Output the data word for word. Begin at its first line and end at the line with "MnTiF6 & R-3".

++++ STUDY MATERIAL ++++

compound & space group & system & functional & remark & result \\
\hline
ScInGeTe & C2 & temperature: 300 & ML-r²SCAN & - & average LTC at room temperature excluding isotope scattering, from r2SCAN Boltzmann transport calculations 2.16 W/(m·K) \\
amorphous SiO2/HfO2 with an oxide layer of 50% Ce and 50% Lu, at 10.9×10¹⁴ cations/cm² & - & - & ML-r²SCAN & a learned potential made the glass; this method failed a lab check; the HfO2 is largely crystalline & V$_{th}$ shift -0.368 V \\
amorphous Se$_{64}$Ge$_{24}$P$_{12}$ & - & - & ML-r²SCAN with HSE06's shift & a learned potential made the glass; this method failed a lab check & estimated Tauc band gap 1.57 eV \\
MgPd4Sn3 & I4/mmm & - & ML-r²SCAN & - & estimated VBM–CBM gap 0.00 eV \\
Y$_{4}$CuGa$_{3}$ & P4/mmm & - & ML-r²SCAN & - & estimated VBM–CBM gap 0.00 eV \\
MnTiF6 & R-3 & - & ML-r²SCAN+U & - & effective mass of electrons 24.8 m_0 \\
NiIn$_{2}$CrF$_{6}$ & I4/mmm & - & ML-r²SCAN+U & - & effective mass of electrons 0.60 m_0 \\
LiMg2CoFeS5 & P1 & temperature: 300 & ML-r²SCAN+rVV10 & - & average LTC at room temperature excluding isotope scattering, from r2SCAN Boltzmann transport calculations 8.6 W/(m·K) \\
Se$_{2}$O$_{3}$F$_{2}$ & P$\bar{1}$ & holmium-on-selenium substitution & ML-HSE & further charges may be stable; 4f levels left out & acceptor ionization energy (−1/0) 1.45 eV \\
Sr$_{2}$MgIn$_{2}$N$_{4}$ & R$\bar{3}$m & - & ML-HSE & - & formation energy -0.36 eV per atom \\
Ni$_{2}$P$_{3}$Te & Pm & - & an ML model of the bands' velocities (r²SCAN, with PBEsol's spin-orbit correction) & - & ħω_p (r²SCAN) 3.75 eV \\
Cr(110)/TiSi(001) (FeB type) interface & - & - & ML-r²SCAN+rVV10 & this method failed a lab check & W$_{sep}$ 3.57 J/m2 \\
Output of a DFT surrogate for known or invented materials (not calculations).

Rb3Sc3CdS8 (space group R-3m); ML-r²SCAN+rVV10; plasma frequency ω_p: 1.6 eV
CaNdNi6 (space group R-3m); ML-DFT-r2SCAN; plasma frequency ω_p: 2.9 eV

According to ML-DD-r²SCANH with spin-orbit coupling, rubidium niobate (RbNbO3) (No. 36) has an estimated energy band gap of 5.1 eV.

According to ML-evGW0, Sr2Mg5Zn2Sn2Te4Se9 (No. 2) has an estimated energy band gap of 2.5 eV.

According to ML-HSEsol, CdIn16Ge7Te32 (No. 82) has an estimated energy band gap of 1.1 eV.

At the ML-DD-r²SCANH with spin-orbit coupling level, CaLaMoPO8 (No. 3) shows an estimated energy band gap of 6.0 eV.

At the ML-HSE06 level, Sr8In3N8 (No. 12) shows an estimated energy band gap of 0.0 eV.

According to ML-HSE06, C20H22MnN8O6 (No. 2) has an estimated energy band gap of 3.1 eV.

At the ML-HSE06 level, NbTlS2O2 (P1) shows an estimated energy band gap of 1.8 eV.

According to ML-DD-RSH-CAM with spin-orbit coupling, double perovskite Sr2CdTeO6 has an estimated energy band gap of 5.1 eV.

A fitted model's guesses

At the ML-HSE06 level, a Te self-interstitial (Te_i) in CdMgTe2 in Cm, No. 8 (remark: further charges may be stable) shows a (0/1+) charge transition level above the VBM of 0.40 eV. According to ML-DD-RSH-CAM, P vacancy in MgSnSbP in I212121 (remark: further charges may be stable) has a (0/1+) charge transition level above the VBM of 0.45 eV. At the ML-HSE06 level, a S substitutional on N (S_N) in ScGa7N8 in Cm, No. 8 (remark: further charges may be stable) shows a (0/1+) charge transition level above the VBM of 3.34 eV. According to ML-r²SCAN with HSE06 band edges, Ba on K's site in Ba2LaK5S6 in C2/m (remark: further charges may be stable) has a (0/1+) charge transition level above the VBM of 3.31 eV. At the ML-DD-RSH-CAM level, an interstitial H atom (H_i) in In3GaO6 in R-3, No. 148 (remark: further charges may be stable) shows a (0/1+) charge transition level above the VBM of 4.09 eV. At the ML-DD-RSH-CAM level, a Sr substitutional on Ag (Sr_Ag) in AgCuZnSiTe4 in I-4, No. 82 (remark: further charges may be stable) shows a (0/1+) charge transition level above the VBM of 1.11 eV. At the ML-DD-RSH-CAM level, a Rb self-interstitial (Rb_i) in RbHoS2 in R-3m, No. 166 (remark: further charges may be stable; 4f levels left out) shows a (0/1+) charge transition level above the VBM of 3.95 eV. According to ML-HSE06, a Bi self-interstitial (Bi_i) in Bi5CuS8 in C2, No. 5 (remark: further charges may be stable) has a (0/1+) charge transition level above the VBM of 1.01 eV.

Properties predicted by machine learning for materials that may not exist (not first-principles results).

When WMo2Te6 (P-6m2) is calculated with ML-r2SCAN, the polaron mass for electrons is 0.66 m_e.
Values estimated by a neural network for real and hypothetical materials (not first-principles results).

Calculations on Sb9Se3N7 (P21/c) with ML-r2SCAN+rVV10 yield an average electron effective mass of 0.5 m0.

Calculations on K3Sc3NpTe8 (R-3m) with ML-DFT-HSE06 yield an estimated band gap of 1.4 eV.

With ML-DFT-r2SCAN, we obtain for Ba3PbCl8 (Pm) an average electron effective mass of 1.5 m0.

Calculations on Be in Al at 850 K with ML-DFT-r2SCAN yield a grain boundary segregation free energy of -0.4 eV.

Calculations on Cu2TiF6 (P42/mnm) with ML-DFT-HSE06 yield an estimated band gap of 1.7 eV.

Calculations on (ClO2)Rh4Ge4OF27 (Cmmm) with ML-DFT-HSE06 yield an estimated band gap of 1.5 eV.

Calculations on Li2BeNi4C3 (I4/mmm) with ML-DFT-r2SCAN yield a ρ(300 K) of 17 μΩ-cm.

Calculations on MoNi2Cu (P4/mmm) with ML-DFT-r2SCAN yield an estimated band gap of 0.0 eV.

# Learned estimates of DFT results

* YTeF7 (P-4m2): ML-r²SCAN0 net magnetization 0.000 Bohr magnetons per atom
* Be2GeTe4 (Pnma): ML-r²SCAN+rVV10 net magnetization 0.000 Bohr magnetons per atom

{"formula": "YSe", "sg": "Pa-3", "xc": "ML-HSE", "estimated bandgap energy [eV]": 0.00}
{"formula": "WMoO6 (2-11) surface", "sg": "P-1", "xc": "ML-r2SCAN+U+rVV10", "surface energy γ [J/m^2]": 0.63}
{"formula": "LaTa4Ti2GaO14", "sg": "P-31c", "xc": "ML-GGA-PBEsol", "estimated bandgap energy [eV]": 0.00}
{"formula": "a-GeAsTeS (atomic ratio Ge:As:Te:S = 6:15:59:20)", "xc": "ML-r2SCAN with HSE06's shift", "remark": "a learned potential made the glass; this method failed a lab check", "estimated E_g (Tauc) [eV]": 0.72}
{"formula": "Y3AlO6", "sg": "Cmc21", "case": "neutral O-site vacancy (V_O), O-rich limit", "xc": "ML-r²SCAN", "formation energy [eV]": 6.74}
{"formula": "Ba3Ga2O5S", "sg": "P4/mmm", "case": "Ba_i migration, ion charge: 2, path: the easiest", "xc": "ML-r2SCAN on a learned potential's paths", "diffusion barrier [eV]": 0.39}
{"formula": "TiN(001)–wolframite-type InTaO4(010) interface", "xc": "ML-r2SCAN+rVV10", "remark": "this method failed a lab check", "interfacial work of separation [J/m^2]": 1.58}
{"formula": "Bi2Te3 monolayer on a Mg(10-10) electrode", "xc": "ML-r2SCAN+rVV10 with HSE06 band edges", "remark": "this method failed a lab check", "electron injection barrier [eV]": -0.89}
{"formula": "amorphous Si93Ir7 oxide", "xc": "ML-r²SCAN", "remark": "a learned potential made the glass", "low-frequency dielectric constant": 4.00}
{"formula": "Zn0.4375Cd0.5625Se/InAs on InAs(001)", "xc": "ML-HSE06 + SOC", "remark": "this method failed a lab check", "hole barrier from Zn0.4375Cd0.5625Se into InAs [eV]": -0.68}
{"formula": "YNi2CuZn2", "sg": "Cmmm", "xc": "ML-r²SCAN", "Drude plasma energy ħΩ_p [eV]": 5.27}
{"formula": "amorphous In39As27Sn20W14 oxide", "xc": "ML-r²SCAN", "remark": "a learned potential made the glass", "low-frequency dielectric constant": 13.1}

Surrogate-model predictions for known or invented materials

ML-r²SCAN gives BaRh13 [Fm-3c] an unscreened Drude ħω_p of 5.1 eV.

ML-r²SCAN predicts that Y3BaS2 [Immm] has an unscreened Drude ħω_p of 2.5 eV.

# Neural-network predictions for known or invented materials

We ran ML-r²SCAN+rVV10 on amorphous Ti48La38Lu14 oxide (remark: a learned potential made the glass) and found that its Young's modulus is 100 GPa.
When amorphous Co-W-N-Ti (28 at.% W, 18 at.% N and 17 at.% Ti, balance Co) is calculated with ML-r2SCAN meta-GGA (remark: a learned potential made the glass; the modulus is about 15% above a fully relaxed glass's), the Young's modulus is 189 GPa.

At the ML-r²SCAN+rVV10 level, rhombohedral Mg4CdSe5 (#160) shows an energy of formation of -1.3 eV per atom.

compound  symmetry  method  energy distance from the lowest conduction band to the next [eV]
C5H3Br2HgI2N  C2/c  ML-r²SCAN+rVV10  0.0
YAgOTe  Cmme  ML-r²SCAN  0.3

# Learned estimates of DFT results for real and hypothetical materials

* zircon-type terbium vanadate, (112) face: ML-DFT (r2SCAN) occupied surface-state energy relative to the VBM 0.385 eV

| Formula | Symmetry | System | Theory | Surface formation energy [J/m^2] |
|---|---|---|---|---|
| MnGaAl14 | P2/m | (11-1) surface | ML-r2SCAN meta-GGA | 0.96 |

ML estimates for real and hypothetical materials:

Formula  Space group  Functional  Remark  Result
amorphous Si89Ti11 oxide  -  ML-r2SCAN+rVV10  a learned potential made the glass  average bond length 1.640 Å
K2CaSbH  P4/mmm  ML-r2SCAN shifted to the HSE06 gap  -  zero-frequency electronic refractive index 2.43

A fitted model's guesses for possibly hypothetical materials

compound; symmetry; case; theory; electron affinity χ [eV]
Mg3S2Se; Cc; (100) surface plane, from the bulk band edges; ML-HSE06 hybrid DFT; 2.8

Approximate values from a learned model for possibly hypothetical materials (not first-principles results)

| Compound | Functional | Remark | Interface separation energy [J m-2] |
|---|---|---|---|
| tetragonal Cs2HgO2(001) on cubic Ge(110) | ML-r2SCAN+rVV10 | this method failed a lab check | 0.26 |
| cubic GaP(110) on tetragonal ZrSiO4(100), lattice match 3 | ML-r2SCAN+rVV10 | this method failed a lab check | 0.83 |
| Fm-3m LaS(100) on Cmcm TaB(001) | ML-r2SCAN+rVV10 | this method failed a lab check | 2.10 |
| monoclinic Pt6Si5(001) on cubic BeSe(110) | ML-r2SCAN+rVV10 | this method failed a lab check | 0.92 |
| cubic NbN(100) on cubic Rb2PtCl6(100), lattice match 2 | ML-r2SCAN+rVV10 | this method failed a lab check | 0.41 |
| P21/m ZrS3(001) on Pnma NiSi(111) | ML-r2SCAN+rVV10 | this method failed a lab check | 1.31 |
| cubic CuAu3(110) on cubic Cu3NbSe4(100) | ML-r2SCAN+rVV10 | this method failed a lab check | 1.20 |
| I4/mmm Pt2Si(112) on Fm-3m Rb2Se(111) | ML-r2SCAN+rVV10 | this method failed a lab check | 0.56 |
| cubic GaP(110) on rhombohedral GaF3(01-12) | ML-r2SCAN+rVV10 | this method failed a lab check | 0.72 |
| cubic BaF2(110) on monoclinic Ta2O5(100) | ML-r2SCAN+rVV10 | this method failed a lab check | 0.73 |
| hexagonal Sr(10-10) on hexagonal Ti(0001) | ML-r2SCAN+rVV10 | this method failed a lab check | 1.79 |
| cubic Pt(100) on orthorhombic BaCu4S3(011) | ML-r2SCAN+rVV10 | this method failed a lab check | 2.35 |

++++

WRITTEN ANSWER:
compound & space group & system & functional & remark & result \\
\hline
ScInGeTe & C2 & temperature: 300 & ML-r²SCAN & - & average LTC at room temperature excluding isotope scattering, from r2SCAN Boltzmann transport calculations 2.16 W/(m·K) \\
amorphous SiO2/HfO2 with an oxide layer of 50% Ce and 50% Lu, at 10.9×10¹⁴ cations/cm² & - & - & ML-r²SCAN & a learned potential made the glass; this method failed a lab check; the HfO2 is largely crystalline & V$_{th}$ shift -0.368 V \\
amorphous Se$_{64}$Ge$_{24}$P$_{12}$ & - & - & ML-r²SCAN with HSE06's shift & a learned potential made the glass; this method failed a lab check & estimated Tauc band gap 1.57 eV \\
MgPd4Sn3 & I4/mmm & - & ML-r²SCAN & - & estimated VBM–CBM gap 0.00 eV \\
Y$_{4}$CuGa$_{3}$ & P4/mmm & - & ML-r²SCAN & - & estimated VBM–CBM gap 0.00 eV \\
MnTiF6 & R-3 & - & ML-r²SCAN+U & - & effective mass of electrons 24.8 m_0 \\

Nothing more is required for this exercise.